:: Problem details ::
Below are records; report the number of lines in them that include the word "decomposition", with no other text.

(Saved data entries)
=== Begin Enclosure ===

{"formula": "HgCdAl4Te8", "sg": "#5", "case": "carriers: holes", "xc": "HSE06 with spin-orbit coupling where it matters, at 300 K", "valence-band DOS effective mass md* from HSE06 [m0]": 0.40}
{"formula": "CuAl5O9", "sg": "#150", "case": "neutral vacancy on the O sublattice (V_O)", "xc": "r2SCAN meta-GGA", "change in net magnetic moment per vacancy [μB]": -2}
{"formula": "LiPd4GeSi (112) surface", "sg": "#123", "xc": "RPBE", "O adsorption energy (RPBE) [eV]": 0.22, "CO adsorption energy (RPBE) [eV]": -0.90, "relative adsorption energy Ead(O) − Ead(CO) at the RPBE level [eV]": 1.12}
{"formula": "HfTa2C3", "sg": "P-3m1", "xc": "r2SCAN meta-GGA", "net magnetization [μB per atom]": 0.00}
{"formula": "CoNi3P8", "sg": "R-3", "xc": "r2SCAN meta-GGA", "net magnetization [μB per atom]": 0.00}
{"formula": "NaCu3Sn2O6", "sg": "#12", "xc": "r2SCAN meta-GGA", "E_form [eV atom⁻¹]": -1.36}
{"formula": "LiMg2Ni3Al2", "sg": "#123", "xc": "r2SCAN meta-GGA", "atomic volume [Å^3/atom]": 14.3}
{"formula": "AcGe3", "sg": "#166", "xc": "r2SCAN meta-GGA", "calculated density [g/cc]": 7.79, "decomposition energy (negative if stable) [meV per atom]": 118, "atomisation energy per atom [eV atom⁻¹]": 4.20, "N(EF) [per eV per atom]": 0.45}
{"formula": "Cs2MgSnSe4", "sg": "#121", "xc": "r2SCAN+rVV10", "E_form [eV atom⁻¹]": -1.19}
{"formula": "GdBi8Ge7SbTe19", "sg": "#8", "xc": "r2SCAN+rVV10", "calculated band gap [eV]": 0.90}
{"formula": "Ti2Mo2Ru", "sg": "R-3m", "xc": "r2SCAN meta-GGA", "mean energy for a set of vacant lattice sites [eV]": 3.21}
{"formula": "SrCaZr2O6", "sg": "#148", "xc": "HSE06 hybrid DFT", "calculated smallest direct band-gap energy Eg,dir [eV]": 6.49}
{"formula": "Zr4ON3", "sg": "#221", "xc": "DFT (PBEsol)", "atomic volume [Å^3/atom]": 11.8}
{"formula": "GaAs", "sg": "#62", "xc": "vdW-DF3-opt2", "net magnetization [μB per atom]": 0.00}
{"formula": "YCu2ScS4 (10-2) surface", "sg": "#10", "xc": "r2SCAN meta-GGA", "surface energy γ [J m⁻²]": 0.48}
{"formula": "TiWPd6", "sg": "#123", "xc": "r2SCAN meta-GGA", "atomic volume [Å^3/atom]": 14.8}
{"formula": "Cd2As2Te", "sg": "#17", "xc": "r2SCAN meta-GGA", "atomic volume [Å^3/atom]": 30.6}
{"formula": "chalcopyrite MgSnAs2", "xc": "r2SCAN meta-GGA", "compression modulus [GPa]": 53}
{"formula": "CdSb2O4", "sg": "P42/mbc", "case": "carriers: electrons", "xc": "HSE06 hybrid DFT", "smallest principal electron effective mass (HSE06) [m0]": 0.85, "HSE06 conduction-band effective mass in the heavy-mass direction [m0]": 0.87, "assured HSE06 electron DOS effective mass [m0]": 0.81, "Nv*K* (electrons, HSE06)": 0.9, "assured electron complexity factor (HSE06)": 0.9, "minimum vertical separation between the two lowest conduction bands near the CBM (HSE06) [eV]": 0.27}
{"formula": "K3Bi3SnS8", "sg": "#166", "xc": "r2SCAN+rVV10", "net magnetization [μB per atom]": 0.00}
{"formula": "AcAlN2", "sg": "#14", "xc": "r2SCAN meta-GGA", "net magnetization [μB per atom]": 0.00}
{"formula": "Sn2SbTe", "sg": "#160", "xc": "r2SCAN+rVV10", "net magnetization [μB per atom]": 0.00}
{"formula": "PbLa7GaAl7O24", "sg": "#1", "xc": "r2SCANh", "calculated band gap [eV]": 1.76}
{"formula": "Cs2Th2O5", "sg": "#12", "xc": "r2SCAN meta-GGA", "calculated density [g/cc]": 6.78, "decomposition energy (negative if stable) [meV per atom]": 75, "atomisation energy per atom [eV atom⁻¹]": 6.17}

=== End Enclosure ===

:: Exercise result ::
2